PROBLEM REQUIREMENTS: Repeat verbatim, and only, the lines of the data below, beginning at the line that contains "Q: What does r²SCAN give for La6Co2Pt" and stopping after the line that contains "Task: estimate the r²SCAN result for barium lanthanum".

== Segment start ==

Q: What does GGA-PBEsol give for yttrium titanium nitride (YTi3N4) (P6_3/mmc)?
A: The single-crystal elastic constant C33 is 491.9 GPa, the single-crystal elastic constant C44 is 188.1 GPa, the Poisson's ratio (Voigt–Reuss–Hill average) is 0.223, the polycrystalline longitudinal elastic wave velocity v_l is 9.187 km/s, the polycrystalline transverse sound velocity is 5.484 km/s and the Debye temperature from elastic wave velocities is 831.0 K.

Task: estimate the r²SCAN result for Cd3Zn3S2Se4 (P3m1).
Answer: single-crystal elastic constant C33 114.5 GPa, single-crystal elastic constant C44 16.76 GPa, Poisson's ratio (Voigt–Reuss–Hill average) 0.344, polycrystalline longitudinal elastic wave velocity v_l 4.144 km/s, polycrystalline transverse sound velocity 2.019 km/s and Debye temperature from elastic wave velocities 232.5 K

Q: What does r²SCAN give for La6Co2Pt (P-31m)?
A: The single-crystal elastic constant C33 is 29.17 GPa, the single-crystal elastic constant C44 is 3.11 GPa, the Poisson's ratio (Voigt–Reuss–Hill average) is 0.361, the polycrystalline longitudinal elastic wave velocity v_l is 2.241 km/s, the polycrystalline transverse sound velocity is 1.044 km/s and the Debye temperature from elastic wave velocities is 108.9 K.

Q: What does r²SCAN give for Ba5Ga6 (P-6m2)?
A: The single-crystal elastic constant C33 is 55.76 GPa, the single-crystal elastic constant C44 is 16.74 GPa, the Poisson's ratio (Voigt–Reuss–Hill average) is 0.239, the polycrystalline longitudinal elastic wave velocity v_l is 3.206 km/s, the polycrystalline transverse sound velocity is 1.878 km/s and the Debye temperature from elastic wave velocities is 197.9 K.

Task: estimate the r²SCAN result for barium lanthanum titanium carbide (BaLaTi2C5) (P4/mmm).
Answer: single-crystal elastic constant C33 160.0 GPa, single-crystal elastic constant C44 55.83 GPa, Poisson's ratio (Voigt–Reuss–Hill average) 0.297, polycrystalline longitudinal elastic wave velocity v_l 6.283 km/s, polycrystalline transverse sound velocity 3.377 km/s and Debye temperature from elastic wave velocities 446.6 K

Task: estimate the HSE result for the Nb-Mo-Al compound Nb3Mo2Al (P4/mmm).
Answer: single-crystal elastic constant C33 308.7 GPa, single-crystal elastic constant C44 71.86 GPa, Poisson's ratio (Voigt–Reuss–Hill average) 0.309, polycrystalline longitudinal elastic wave velocity v_l 6.186 km/s, polycrystalline transverse sound velocity 3.251 km/s and Debye temperature from elastic wave velocities 424.2 K

Task: estimate the r²SCAN result for barium copper zinc germanide (BaCuZnGe2) (I-4m2).
Answer: single-crystal elastic constant C33 95.96 GPa, single-crystal elastic constant C44 53.99 GPa, Poisson's ratio (Voigt–Reuss–Hill average) 0.235, polycrystalline longitudinal elastic wave velocity v_l 4.315 km/s, polycrystalline transverse sound velocity 2.540 km/s and Debye temperature from elastic wave velocities 305.1 K

Task: estimate the r²SCAN result for the Nb-Ru-Ni-Al compound Nb4Ru2NiAl9 (P4mm).
Answer: single-crystal elastic constant C33 206.2 GPa, single-crystal elastic constant C44 96.05 GPa, Poisson's ratio (Voigt–Reuss–Hill average) 0.307, polycrystalline longitudinal elastic wave velocity v_l 6.471 km/s, polycrystalline transverse sound velocity 3.416 km/s and Debye temperature from elastic wave velocities 459.0 K

Task: estimate the HSE result for the Ti-Ru compound Ti5Ru3 (P4/mmm).
Answer: single-crystal elastic constant C33 339.9 GPa, single-crystal elastic constant C44 92.09 GPa, Poisson's ratio (Voigt–Reuss–Hill average) 0.271, polycrystalline longitudinal elastic wave velocity v_l 6.700 km/s, polycrystalline transverse sound velocity 3.757 km/s and Debye temperature from elastic wave velocities 507.0 K

Q: What does GGA-PBEsol give for hafnium niobium nitride (HfNb3N2) (P4mm)?
A: The single-crystal elastic constant C33 is 396.2 GPa, the single-crystal elastic constant C44 is 86.78 GPa, the Poisson's ratio (Voigt–Reuss–Hill average) is 0.289, the polycrystalline longitudinal elastic wave velocity v_l is 6.031 km/s, the polycrystalline transverse sound velocity is 3.288 km/s and the Debye temperature from elastic wave velocities is 459.3 K.

Task: estimate the GGA-PBEsol result for Ca4Ag4Bi3Sb (I4mm).
Answer: single-crystal elastic constant C33 80.94 GPa, single-crystal elastic constant C44 18.98 GPa, Poisson's ratio (Voigt–Reuss–Hill average) 0.310, polycrystalline longitudinal elastic wave velocity v_l 3.256 km/s, polycrystalline transverse sound velocity 1.707 km/s and Debye temperature from elastic wave velocities 192.9 K

Q: What does GGA-PBEsol give for potassium lanthanum tin oxide (KLaSn2O6) (P4/mmm)?
A: The single-crystal elastic constant C33 is 301.0 GPa, the single-crystal elastic constant C44 is 76.72 GPa, the Poisson's ratio (Voigt–Reuss–Hill average) is 0.264, the polycrystalline longitudinal elastic wave velocity v_l is 6.573 km/s, the polycrystalline transverse sound velocity is 3.720 km/s and the Debye temperature from elastic wave velocities is 518.6 K.

Q: What does HSE give for copper aluminum gallium oxide (Cu2AlGaO4) (R-3m)?
A: The single-crystal elastic constant C33 is 541.9 GPa, the single-crystal elastic constant C44 is 32.01 GPa, the Poisson's ratio (Voigt–Reuss–Hill average) is 0.321, the polycrystalline longitudinal elastic wave velocity v_l is 6.903 km/s, the polycrystalline transverse sound velocity is 3.544 km/s and the Debye temperature from elastic wave velocities is 540.2 K.

Q: What does r²SCAN give for BaCe4Y4 (I4/mmm)?
A: The single-crystal elastic constant C33 is 42.96 GPa, the single-crystal elastic constant C44 is 32.97 GPa, the Poisson's ratio (Voigt–Reuss–Hill average) is 0.239, the polycrystalline longitudinal elastic wave velocity v_l is 3.038 km/s, the polycrystalline transverse sound velocity is 1.778 km/s and the Debye temperature from elastic wave velocities is 183.8 K.

Task: estimate the GGA-PBEsol result for BeAg2GeS4 (I-42m).
Answer: single-crystal elastic constant C33 123.6 GPa, single-crystal elastic constant C44 34.40 GPa, Poisson's ratio (Voigt–Reuss–Hill average) 0.340, polycrystalline longitudinal elastic wave velocity v_l 4.883 km/s, polycrystalline transverse sound velocity 2.407 km/s and Debye temperature from elastic wave velocities 300.5 K

Task: estimate the rVV10 result for silver iridium iodide (Ag2IrI6) (R-3).
Answer: single-crystal elastic constant C33 28.42 GPa, single-crystal elastic constant C44 6.77 GPa and Poisson's ratio (Voigt–Reuss–Hill average) 0.346

Q: What does GGA-PBEsol give for the Hf-Zn compound Hf6Zn7 (R-3m)?
A: The single-crystal elastic constant C33 is 198.4 GPa, the single-crystal elastic constant C44 is 58.13 GPa, the Poisson's ratio (Voigt–Reuss–Hill average) is 0.284, the polycrystalline longitudinal elastic wave velocity v_l is 4.169 km/s, the polycrystalline transverse sound velocity is 2.291 km/s and the Debye temperature from elastic wave velocities is 296.8 K.

Q: What does GGA-PBEsol give for the Sc-Ga-Al compound Sc2GaAl3 (R-3m)?
A: The single-crystal elastic constant C33 is 182.7 GPa, the single-crystal elastic constant C44 is 73.63 GPa, the Poisson's ratio (Voigt–Reuss–Hill average) is 0.193, the polycrystalline longitudinal elastic wave velocity v_l is 7.036 km/s, the polycrystalline transverse sound velocity is 4.340 km/s and the Debye temperature from elastic wave velocities is 549.5 K.

Task: estimate the WC result for the Mg-Y-Al compound Mg2Y3Al (P-3m1).
Answer: single-crystal elastic constant C33 120.3 GPa, single-crystal elastic constant C44 26.33 GPa, Poisson's ratio (Voigt–Reuss–Hill average) 0.260, polycrystalline longitudinal elastic wave velocity v_l 4.915 km/s, polycrystalline transverse sound velocity 2.798 km/s and Debye temperature from elastic wave velocities 316.1 K

Q: What does GGA-PBEsol give for Hf6NO (R-3)?
A: The single-crystal elastic constant C33 is 261.4 GPa, the single-crystal elastic constant C44 is 98.84 GPa, the Poisson's ratio (Voigt–Reuss–Hill average) is 0.271, the polycrystalline longitudinal elastic wave velocity v_l is 4.492 km/s, the polycrystalline transverse sound velocity is 2.516 km/s and the Debye temperature from elastic wave velocities is 325.2 K.

Q: What does GGA-PBEsol give for the Ir-Co-Al compound IrCo4Al5 (P4/mmm)?
A: The single-crystal elastic constant C33 is 342.4 GPa, the single-crystal elastic constant C44 is 145.9 GPa, the Poisson's ratio (Voigt–Reuss–Hill average) is 0.252, the polycrystalline longitudinal elastic wave velocity v_l is 6.766 km/s, the polycrystalline transverse sound velocity is 3.894 km/s and the Debye temperature from elastic wave velocities is 566.9 K.

Q: What does GGA-PBEsol give for sodium scandium sulfide (NaScS2) (P6_3/mmc)?
A: The single-crystal elastic constant C33 is 95.66 GPa, the single-crystal elastic constant C44 is 21.24 GPa, the Poisson's ratio (Voigt–Reuss–Hill average) is 0.263, the polycrystalline longitudinal elastic wave velocity v_l is 5.946 km/s, the polycrystalline transverse sound velocity is 3.370 km/s and the Debye temperature from elastic wave velocities is 412.0 K.

Q: What does GGA-PBEsol give for mercury magnesium telluride (HgMgTe2) (P6_3mc)?
A: The single-crystal elastic constant C33 is 58.78 GPa, the single-crystal elastic constant C44 is 10.21 GPa, the Poisson's ratio (Voigt–Reuss–Hill average) is 0.356, the polycrystalline longitudinal elastic wave velocity v_l is 3.063 km/s, the polycrystalline transverse sound velocity is 1.447 km/s and the Debye temperature from elastic wave velocities is 149.6 K.

Task: estimate the r²SCAN result for chalcopyrite MgGeAs2 (0.5 GPa).
Answer: single-crystal elastic constant C33 76.18 GPa, single-crystal elastic constant C44 42.31 GPa, Poisson's ratio (Voigt–Reuss–Hill average) 0.297, polycrystalline longitudinal elastic wave velocity v_l 4.925 km/s, polycrystalline transverse sound velocity 2.647 km/s and Debye temperature from elastic wave velocities 303.1 K

Q: What does GGA-PBEsol give for the Fe-Cu-Ga compound FeCu2Ga3 (P4/mmm)?
A: The single-crystal elastic constant C33 is 181.2 GPa, the single-crystal elastic constant C44 is 71.76 GPa, the Poisson's ratio (Voigt–Reuss–Hill average) is 0.334, the polycrystalline longitudinal elastic wave velocity v_l is 4.956 km/s, the polycrystalline transverse sound velocity is 2.473 km/s and the Debye temperature from elastic wave velocities is 355.4 K.

Q: What does vdW-DF2 give for PAt3 (R-3) (in the AsAt3 lattice)?
A: The single-crystal elastic constant C33 is 11.95 GPa, the single-crystal elastic constant C44 is 4.40 GPa and the Poisson's ratio (Voigt–Reuss–Hill average) is 0.273.

Task: estimate the GGA-PBEsol result for LaPt5As (P4/mmm).
Answer: single-crystal elastic constant C33 256.0 GPa, single-crystal elastic constant C44 34.82 GPa, Poisson's ratio (Voigt–Reuss–Hill average) 0.395, polycrystalline longitudinal elastic wave velocity v_l 3.830 km/s, polycrystalline transverse sound velocity 1.599 km/s and Debye temperature from elastic wave velocities 207.3 K

Q: What does GGA-PBEsol give for the Ba-Pt-Ni compound Ba2PtNi3 (R-3m)?
A: The single-crystal elastic constant C33 is 144.3 GPa, the single-crystal elastic constant C44 is 29.88 GPa, the Poisson's ratio (Voigt–Reuss–Hill average) is 0.354, the polycrystalline longitudinal elastic wave velocity v_l is 3.684 km/s, the polycrystalline transverse sound velocity is 1.751 km/s and the Debye temperature from elastic wave velocities is 223.8 K.

Task: estimate the r²SCAN result for IrNiCu3Al5 (P4mm).
Answer: single-crystal elastic constant C33 177.4 GPa, single-crystal elastic constant C44 118.8 GPa, Poisson's ratio (Voigt–Reuss–Hill average) 0.332, polycrystalline longitudinal elastic wave velocity v_l 5.701 km/s, polycrystalline transverse sound velocity 2.856 km/s and Debye temperature from elastic wave velocities 408.0 K

Q: What does GGA-PBEsol give for vanadium ruthenium germanide (V5RuGe2) (P-4m2)?
A: The single-crystal elastic constant C33 is 442.1 GPa, the single-crystal elastic constant C44 is 109.9 GPa, the Poisson's ratio (Voigt–Reuss–Hill average) is 0.265, the polycrystalline longitudinal elastic wave velocity v_l is 6.924 km/s, the polycrystalline transverse sound velocity is 3.915 km/s and the Debye temperature from elastic wave velocities is 552.0 K.

Q: What does r²SCAN give for osmium aluminum boride (OsAl2B2) (P4/mbm) (in the FeAl2B2 lattice)?
A: The single-crystal elastic constant C33 is 518.5 GPa, the single-crystal elastic constant C44 is 118.2 GPa, the Poisson's ratio (Voigt–Reuss–Hill average) is 0.275, the polycrystalline longitudinal elastic wave velocity v_l is 7.921 km/s, the polycrystalline transverse sound velocity is 4.414 km/s and the Debye temperature from elastic wave velocities is 691.0 K.

Q: What does GGA-PBEsol give for the Pd-Cu compound Pd5Cu (P-6m2)?
A: The single-crystal elastic constant C33 is 310.5 GPa, the single-crystal elastic constant C44 is 36.98 GPa, the Poisson's ratio (Voigt–Reuss–Hill average) is 0.377, the polycrystalline longitudinal elastic wave velocity v_l is 4.790 km/s, the polycrystalline transverse sound velocity is 2.131 km/s and the Debye temperature from elastic wave velocities is 296.0 K.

== Segment end ==

SOLUTION:
Q: What does r²SCAN give for La6Co2Pt (P-31m)?
A: The single-crystal elastic constant C33 is 29.17 GPa, the single-crystal elastic constant C44 is 3.11 GPa, the Poisson's ratio (Voigt–Reuss–Hill average) is 0.361, the polycrystalline longitudinal elastic wave velocity v_l is 2.241 km/s, the polycrystalline transverse sound velocity is 1.044 km/s and the Debye temperature from elastic wave velocities is 108.9 K.

Q: What does r²SCAN give for Ba5Ga6 (P-6m2)?
A: The single-crystal elastic constant C33 is 55.76 GPa, the single-crystal elastic constant C44 is 16.74 GPa, the Poisson's ratio (Voigt–Reuss–Hill average) is 0.239, the polycrystalline longitudinal elastic wave velocity v_l is 3.206 km/s, the polycrystalline transverse sound velocity is 1.878 km/s and the Debye temperature from elastic wave velocities is 197.9 K.

Task: estimate the r²SCAN result for barium lanthanum titanium carbide (BaLaTi2C5) (P4/mmm).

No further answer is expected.